* Exercise objective: Begin at the line below that contains "## LiLa2AuO2S2 in P-4m2". Repeat it and all remaining lines of the records exactly.

──────── Records provided

Simulation summary

## C4H10Se in P1
LDA results
electron band mass: 0.94 m_0

## LiLa2AuO2S2 in P-4m2
RS-DDH results
theoretical minimum direct band gap: 2.583 eV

DFT results

compound; space group; system; functional; computed band gap [eV]
tetragonal B2NAs; P-4m2; -0.5% (110) biaxial strain; HSE06; 0.88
Calculated properties

We ran PBEsol+U on the monoclinic CrUO$_{4}$ (001) surface (space group P2$_{1}$/c) (10.7 Å thick layer) (remark: doubtful: it includes the strain energy of another functional's geometry) and found that its γ$_{surf}$ is 1.20 J m⁻².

Calculated properties

Calculations on K4TlI5 (C2221) with PBE yield a ΔEf of -1.32 eV per atom. With PBE, we obtain for ZnZrF6 (P-31c) a ΔEf of -3.19 eV per atom. Calculations on KClO4 (Cmcm) with PBE yield a ΔEf of -0.63 eV per atom. In experiments on KClO4 (Pnma), the formation enthalpy is -432.8 kJ/mol (298.15 K). Calculations on Mn2FeVO6 (R3) with r²SCAN+U yield a ΔEf of -2.09 eV per atom. Calculations on SbTe4SI3 (P21/m) with r²SCAN+D4 yield a ΔEf of -0.16 eV per atom. Calculations on K2PtBr6 (P21/c) with HSEsol yield a ΔEf of -1.13 eV per atom. When K2PtBr6 (Fm-3m) is measured, the formation enthalpy is -1040 kJ/mol, or -1.198 eV/atom (single crystal, 298 K). With r2SCAN, we obtain for Lu4IrAu3 (Im-3m) a ΔEf of -0.91 eV per atom. Calculations on Li2BaTe2 (P-3m1) with PBE yield a ΔEf of -1.34 eV per atom.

────────────────

* The completed task:
## LiLa2AuO2S2 in P-4m2
RS-DDH results
theoretical minimum direct band gap: 2.583 eV

DFT results

compound; space group; system; functional; computed band gap [eV]
tetragonal B2NAs; P-4m2; -0.5% (110) biaxial strain; HSE06; 0.88
Calculated properties

We ran PBEsol+U on the monoclinic CrUO$_{4}$ (001) surface (space group P2$_{1}$/c) (10.7 Å thick layer) (remark: doubtful: it includes the strain energy of another functional's geometry) and found that its γ$_{surf}$ is 1.20 J m⁻².

Calculated properties

Calculations on K4TlI5 (C2221) with PBE yield a ΔEf of -1.32 eV per atom. With PBE, we obtain for ZnZrF6 (P-31c) a ΔEf of -3.19 eV per atom. Calculations on KClO4 (Cmcm) with PBE yield a ΔEf of -0.63 eV per atom. In experiments on KClO4 (Pnma), the formation enthalpy is -432.8 kJ/mol (298.15 K). Calculations on Mn2FeVO6 (R3) with r²SCAN+U yield a ΔEf of -2.09 eV per atom. Calculations on SbTe4SI3 (P21/m) with r²SCAN+D4 yield a ΔEf of -0.16 eV per atom. Calculations on K2PtBr6 (P21/c) with HSEsol yield a ΔEf of -1.13 eV per atom. When K2PtBr6 (Fm-3m) is measured, the formation enthalpy is -1040 kJ/mol, or -1.198 eV/atom (single crystal, 298 K). With r2SCAN, we obtain for Lu4IrAu3 (Im-3m) a ΔEf of -0.91 eV per atom. Calculations on Li2BaTe2 (P-3m1) with PBE yield a ΔEf of -1.34 eV per atom.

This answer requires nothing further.